## [Problem to work on]
Only the lines from the one containing "Compound, Space group, Theory, Direct" through the last line of the material should be returned, each exactly as it stands.

## [Dataset records]
First-principles data

- 3C-SiC (space group F-43m) doped with 1.5×10²¹ cm⁻³ In occupying 3.12% of the C sites, periodic array of neutral dopants, at the undoped r2SCAN lattice, no spin-orbit coupling: r2SCAN (remark: not checked against measurements) calculated mean energy of the majority-spin In p level in the gap (above the valence band edge) 1.50 eV, calculated bottom of the majority-spin In p level in the gap (above the valence band edge) 1.13 eV, calculated top of the majority-spin In p level in the gap (above the valence band edge) 1.79 eV, in-gap In p-level filling (majority spin) 100 %, share on In of the majority-spin In p level in the gap 31 %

Simulation summary

Compound, Space group, Theory, Direct absorption edge (α = 1 μm⁻¹) [eV], Calculated optical absorption onset relative to Eg [eV], Direct absorption edge (α = 10 μm⁻¹) [eV], "Linear absorption coefficient (direct transitions, 589 nm) [per μm]", Maximum theoretical PV efficiency for a 0.5-micrometer-thick absorber (direct absorption only) [%]
C13H14BClN4O4, P-1, r²SCAN+rVV10 shifted to the HSE06 gap, 4.34, 0.02, 4.36, 0.00, 0.0
Ca3FeAlHf2SiO12, I-42d, r²SCAN+U shifted to the HSE06 gap, 4.60, 0.12, 5.16, 0.00, 0.0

## [Exercise answer]
Compound, Space group, Theory, Direct absorption edge (α = 1 μm⁻¹) [eV], Calculated optical absorption onset relative to Eg [eV], Direct absorption edge (α = 10 μm⁻¹) [eV], "Linear absorption coefficient (direct transitions, 589 nm) [per μm]", Maximum theoretical PV efficiency for a 0.5-micrometer-thick absorber (direct absorption only) [%]
C13H14BClN4O4, P-1, r²SCAN+rVV10 shifted to the HSE06 gap, 4.34, 0.02, 4.36, 0.00, 0.0
Ca3FeAlHf2SiO12, I-42d, r²SCAN+U shifted to the HSE06 gap, 4.60, 0.12, 5.16, 0.00, 0.0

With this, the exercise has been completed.